What to work on. There is material below. Print exactly the lines starting at the line with "volume: 16.5 Å³/atom" and ending at the line with "imaginary): 44.60 cm⁻¹", ends included, and no others.
>>
Simulation summary

## trigonal scandium sulfide (Sc2S) (space group No. 164), +3.6% uniaxial strain along [1-100], other dimensions held
DFT (PBEsol) results
lowest optical phonon at the zone centre (negative if imaginary): 166.7 cm⁻¹

## hexagonal La-Pt-Al compound LaPt3Al2 (space group No. 191), +6.75% shear strain between [0001] and [11-20]
r2SCAN meta-GGA results
remark: without LO-TO splitting
highest zone-center phonon frequency: 387 cm-1

## orthorhombic tungsten aluminum oxide (WAlO4) (space group No. 65)
HSE06 hybrid DFT results
remark: doubtful: it includes the strain energy of another functional's geometry
energy relative to the C2/m structure: 57.79 meV/atom

## monoclinic Pd-Au-Sn compound Pd4AuSn (space group No. 12)
HSE06 hybrid DFT results
remark: without LO-TO splitting
highest zone-center phonon frequency: 198 cm-1

## RuPb2 (space group I4/mcm)
DFT-LDA results
volume: 21.2 Å³/atom

## tetragonal Rh-Ru-Al compound RhRu2Al3 (space group No. 123)
r2SCAN meta-GGA results
density of states within about 0.2 eV of the Fermi level: 0.571 states/eV per atom
Drude plasma energy (mean over directions): 6.479 eV
Drude plasma energy (in the basal plane): 6.778 eV
Drude plasma energy (along c): 5.836 eV
resistivity times mean free path, ρλ (mean over directions): 8.147 10⁻¹⁶ Ω m²
resistivity times mean free path, ρλ (in the basal plane): 7.361 10⁻¹⁶ Ω m²

## rhombohedral Mn-Co-Sn compound MnCo2Sn4 (space group No. 166)
MACE-MPA-0 (machine-learned potential) results
remark: without LO-TO splitting
highest zone-center phonon frequency: 189 cm-1

## monoclinic Mg2Hg4TeSe5 (space group No. 8)
DFT (PBEsol) results
remark: doubtful: the gap is so narrow that the bands may be crossed or inverted
calculated band gap: 0.02 eV

## orthorhombic zirconium tantalum boride (ZrTa3B4) (space group No. 25)
GAM results
remark: doubtful: it includes the strain energy of another functional's geometry
formation energy: -0.96 eV/atom

## tetragonal Al4GaNAs4 (space group No. 82)
DFT (PBEsol) results
lowest optical phonon at the zone centre (negative if imaginary): 105.2 cm⁻¹

## ScTiPd2 (space group P4/mmm)
DFT-LDA results
density of states within about 0.2 eV of the Fermi level: 1.217 states/eV per atom
mean Fermi velocity: 3.139 10⁵ m/s

## trigonal magnesium zinc oxide (MgZnO2) (space group No. 156), +2% biaxial strain in the (0001) plane
DFT (PBEsol) results
volume: 12.0 Å³/atom

## orthorhombic Ti-Au compound Ti5Au (space group No. 65)
DFT (PBEsol) results
volume: 16.5 Å³/atom

## Mg3WN3 (space group Cmcm)
HSE06 hybrid DFT results
density of states within about 0.4 eV of the Fermi level: 0.050 states/eV per atom

## trigonal tin cadmium sulfide (SnCdS2) (space group No. 156), on the lattice of SnHgS2
DFT-LDA results
remark: doubtful: it relaxed to a cell whose proportions differ from the given one's by over 8%; without LO-TO splitting
highest zone-center phonon frequency: 326 cm-1

## cubic Hf-Zr-Mn compound HfZrMn4 (space group No. 216)
r2SCAN meta-GGA results
remark: doubtful
volume: 14.5 Å³/atom

## monoclinic Rb2LaBiTe3S (space group No. 6)
HSE06 hybrid DFT results
calculated band gap: 2.33 eV

## tetragonal Hg2Zn2SeTe3 (space group No. 115)
MACE-MPA-0 (machine-learned potential) results
elastic constant C44: 23.34 GPa
Poisson's ratio (Hill average): 0.324
longitudinal speed of sound in a polycrystal: 3.118 km/s
transverse speed of sound in a polycrystal: 1.591 km/s
elastic Debye temperature: 167.9 K

## orthorhombic scandium copper tin sulfide (ScCuSnS3) (space group No. 36)
r²SCAN+rVV10 results
mean electron effective mass: 0.75 m_e

## hexagonal Zr-Zn compound Zr5Zn (space group No. 189)
r2SCAN meta-GGA results
formation energy: -0.02 eV/atom

## FeGa2O4 (space group P-3m1)
r²SCAN+rVV10 results
bulk modulus: 116 GPa

## monoclinic Zn2AlGaP2O2 (space group No. 7)
r2SCAN meta-GGA results
mean distance from Ga to its nearest neighbour: 1.940 Å
mean distance from Al to its nearest neighbour: 1.802 Å

## TaRh2Ga (space group I4/mmm)
DFT (PBEsol) results
phonon-limited resistivity at 300 K: 30.8 μΩ cm

## rhombohedral magnesium indium hafnium oxide (MgIn2HfO6) (space group No. 146)
DFT (PBEsol) results
formation energy: -2.38 eV/atom

## Ga2Se2Te (space group I41md), +1% uniaxial strain along [001]
r2SCAN meta-GGA results
lowest optical phonon at the zone centre (negative if imaginary): 44.60 cm⁻¹
mean electronic relative permittivity: 6.204
long-wavelength refractive index (mean over directions): 2.491
birefringence (extraordinary less ordinary index): -0.089

## rhombohedral GaAlB2N4 (space group No. 160), at 5 GPa
optB86b-vdW results
calculated band gap: 2.70 eV

## monoclinic potassium tin hafnium selenide (K2SnHfSe4) (space group No. 10)
mBJ results
calculated band gap: 0.53 eV

## rhombohedral SbGaSSe2 (space group No. 160)
PET-OMat-S+D3(BJ) (machine-learned potential) results
elastic constant C44: 8.25 GPa
Poisson's ratio (Hill average): 0.310

## C54 TiSi2, +2.4% uniaxial strain along [100], other dimensions held
HSE06 hybrid DFT results
remark: without LO-TO splitting
highest zone-center phonon frequency: 437 cm-1

## cubic francium molybdenum silver bromide (Fr2MoAgBr6) (space group No. 225)
r²SCANh results
largest spin moment on one atom: 2.447 μB

## tetragonal Sr-Ag-Au compound SrAg2Au2 (space group No. 139)
PET-MAD-S 1.6 (machine-learned potential) results
formation energy: -0.40 eV/atom

## bismuthinite (Bi2S3) (space group Pnma), -2.4% uniaxial strain along [001]
DFT-LDA results
energy relative to the unstrained cell: 2.707 meV/atom
uniaxial stress, positive in tension: -1.504 GPa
<<
Solution.
volume: 16.5 Å³/atom

## Mg3WN3 (space group Cmcm)
HSE06 hybrid DFT results
density of states within about 0.4 eV of the Fermi level: 0.050 states/eV per atom

## trigonal tin cadmium sulfide (SnCdS2) (space group No. 156), on the lattice of SnHgS2
DFT-LDA results
remark: doubtful: it relaxed to a cell whose proportions differ from the given one's by over 8%; without LO-TO splitting
highest zone-center phonon frequency: 326 cm-1

## cubic Hf-Zr-Mn compound HfZrMn4 (space group No. 216)
r2SCAN meta-GGA results
remark: doubtful
volume: 14.5 Å³/atom

## monoclinic Rb2LaBiTe3S (space group No. 6)
HSE06 hybrid DFT results
calculated band gap: 2.33 eV

## tetragonal Hg2Zn2SeTe3 (space group No. 115)
MACE-MPA-0 (machine-learned potential) results
elastic constant C44: 23.34 GPa
Poisson's ratio (Hill average): 0.324
longitudinal speed of sound in a polycrystal: 3.118 km/s
transverse speed of sound in a polycrystal: 1.591 km/s
elastic Debye temperature: 167.9 K

## orthorhombic scandium copper tin sulfide (ScCuSnS3) (space group No. 36)
r²SCAN+rVV10 results
mean electron effective mass: 0.75 m_e

## hexagonal Zr-Zn compound Zr5Zn (space group No. 189)
r2SCAN meta-GGA results
formation energy: -0.02 eV/atom

## FeGa2O4 (space group P-3m1)
r²SCAN+rVV10 results
bulk modulus: 116 GPa

## monoclinic Zn2AlGaP2O2 (space group No. 7)
r2SCAN meta-GGA results
mean distance from Ga to its nearest neighbour: 1.940 Å
mean distance from Al to its nearest neighbour: 1.802 Å

## TaRh2Ga (space group I4/mmm)
DFT (PBEsol) results
phonon-limited resistivity at 300 K: 30.8 μΩ cm

## rhombohedral magnesium indium hafnium oxide (MgIn2HfO6) (space group No. 146)
DFT (PBEsol) results
formation energy: -2.38 eV/atom

## Ga2Se2Te (space group I41md), +1% uniaxial strain along [001]
r2SCAN meta-GGA results
lowest optical phonon at the zone centre (negative if imaginary): 44.60 cm⁻¹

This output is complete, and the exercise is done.